| TO DO |
Through the line that contains "At the ML-HSE06", return the data below exactly, starting at its first line; leave the rest out.

■ ■ ■

At the ML-r²SCAN+U level, Ba2Pu2MoIrO6 (P-3m1) (remark: without LO-TO splitting) shows an ω_max(Γ) of 615 cm-1.
At the ML-r2SCAN level, In2IrCa (Cmcm, orthorhombic) shows a Drude plasma energy ħΩ_p of 4.45 eV.
At the ML-r²SCAN+rVV10 with HSE06 band edges level, the Ba2PCl(10-14) [R-3m]/AlAs(110) [F-43m] interface shows a hole barrier from Ba2PCl into AlAs of 0.16 eV.
According to ML-PBEsol, the Y2Ge2N4S (001) surface (P2_1, monoclinic) has a surface energy per unit area of 1.17 J/m^2.
According to ML-r²SCAN+rVV10, amorphous In28Te30Se42 (remark: a learned potential made the glass) has a density of 5.54 g/cm^3.
At the ML-r2SCAN level, the neutral vanadium vacancy in VTi5N4 (P6_3/mmc, hexagonal) (vanadium chemical potential at its upper limit) shows a formation energy of 1.72 eV.
At the ML-HSE06 + SOC level, the junction between Al0.375Ga0.625As0.4375P0.5625 and Al0.8125Ga0.1875As0.125P0.875 (substrate: GaAs(001)) (remark: this method failed a lab check) shows a hole barrier from Al0.375Ga0.625As0.4375P0.5625 into Al0.8125Ga0.1875As0.125P0.875 of 0.36 eV.
At the ML-PBEsol+U level, CoIn2O5 (Pna2_1, orthorhombic) (remark: without LO-TO splitting) shows an ω_max(Γ) of 693 cm-1.
According to ML-r²SCAN+rVV10, Bi2CoY6 (P-62m, hexagonal) has a Drude plasma energy ħΩ_p of 1.79 eV.
At the ML model of a dielectric-dependent hybrid + SOC level, the junction between AgNbO3 and CaHfxSn1−xO3 (x = 0.25) (substrate: GdScO3(001)) (remark: this method failed a lab check) shows a hole barrier from AgNbO3 into CaHf0.25Sn0.75O3 of 1.48 eV.
At the ML model of a dielectric-dependent hybrid + SOC level, the junction between NaSbO3 and LaAlxLu1−xO3 (x = 0.5) (substrate: LaInO3(001)) (remark: this method failed a lab check) shows an electron barrier from NaSbO3 into LaAl0.5Lu0.5O3 of 3.95 eV.
At the ML-r2SCAN level, AlZr2Sc (P4/mmm, tetragonal) shows a resistivity ρ at 300 K of 52 micro-ohm cm.
According to ML-r2SCAN, Rb4NaHf2Ag3Te8 (P-1) has a low-frequency dielectric constant of 9.8.
At the ML-r²SCAN+rVV10 level, the TlNbK6As4 (001) surface (Pnma, orthorhombic) shows a surface energy per unit area of 0.35 J/m^2.
According to ML-r²SCAN+D3, amorphous Ge28Si11Sb35S26 (remark: a learned potential made the glass) has a formation energy E_f of -0.09 eV atom⁻¹.
At the ML-r²SCAN+rVV10 with HSE06 band edges level, Fm-3m Al(111) on Pnma Cd2GeAs4(001) (remark: this method failed a lab check) shows an n-SBH of 0.62 eV.
According to ML-HSE06 + SOC, the junction between Si1−xGex (x = 0.375) and InAs1−xPx (x = 0.8125) (substrate: GaAs(001)) (remark: this method failed a lab check) has a hole barrier from Si0.625Ge0.375 into InAs0.1875P0.8125 of 0.24 eV.
At the ML-r²SCAN+rVV10 level, Bi4La2O8Te (P4/mmm, tetragonal) shows an incompressibility of 63 GPa.
According to ML-HSE06, Al on Ti's site in TiO2 (Pbcn) (remark: further charges may be stable) has a trap level Et − Ev (+/0) of 0.56 eV.
At the ML-r2SCAN level, a-SiO2/a-HfO2 (oxide layer: 75% Ti + 25% Sm) (remark: a learned potential made the glass; this method failed a lab check; the HfO2 is largely crystalline) shows a Vth change of -0.159 V.
At the ML-r²SCAN+rVV10 with HSE06 band edges level, monolayer SnSe contacted by CoSi2(111) (remark: this method failed a lab check) shows an n-SBH of 1.02 eV.
According to ML-r2SCAN, ZnEu2As (Cmcm, orthorhombic) has a shear modulus G of 24.5 GPa.
According to ML-r2SCAN, amorphous 34.3SrO·29.8TiO2·25.4SiO2·10.5Sc2O3 (remark: a learned potential made the glass) has a formation energy E_f of -3.27 eV atom⁻¹.
According to ML-r²SCAN+rVV10 with HSE06 band edges, Sn substituting for In in Ga2InAs3 (Cc, monoclinic) (defect formation energy minimized over growth conditions) (remark: further charges may be stable) has a formation energy (EF = Eg/2) of -0.01 eV.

■ ■ ■

| SOLUTION TO THIS EXERCISE |
At the ML-r²SCAN+U level, Ba2Pu2MoIrO6 (P-3m1) (remark: without LO-TO splitting) shows an ω_max(Γ) of 615 cm-1.
At the ML-r2SCAN level, In2IrCa (Cmcm, orthorhombic) shows a Drude plasma energy ħΩ_p of 4.45 eV.
At the ML-r²SCAN+rVV10 with HSE06 band edges level, the Ba2PCl(10-14) [R-3m]/AlAs(110) [F-43m] interface shows a hole barrier from Ba2PCl into AlAs of 0.16 eV.
According to ML-PBEsol, the Y2Ge2N4S (001) surface (P2_1, monoclinic) has a surface energy per unit area of 1.17 J/m^2.
According to ML-r²SCAN+rVV10, amorphous In28Te30Se42 (remark: a learned potential made the glass) has a density of 5.54 g/cm^3.
At the ML-r2SCAN level, the neutral vanadium vacancy in VTi5N4 (P6_3/mmc, hexagonal) (vanadium chemical potential at its upper limit) shows a formation energy of 1.72 eV.
At the ML-HSE06 + SOC level, the junction between Al0.375Ga0.625As0.4375P0.5625 and Al0.8125Ga0.1875As0.125P0.875 (substrate: GaAs(001)) (remark: this method failed a lab check) shows a hole barrier from Al0.375Ga0.625As0.4375P0.5625 into Al0.8125Ga0.1875As0.125P0.875 of 0.36 eV.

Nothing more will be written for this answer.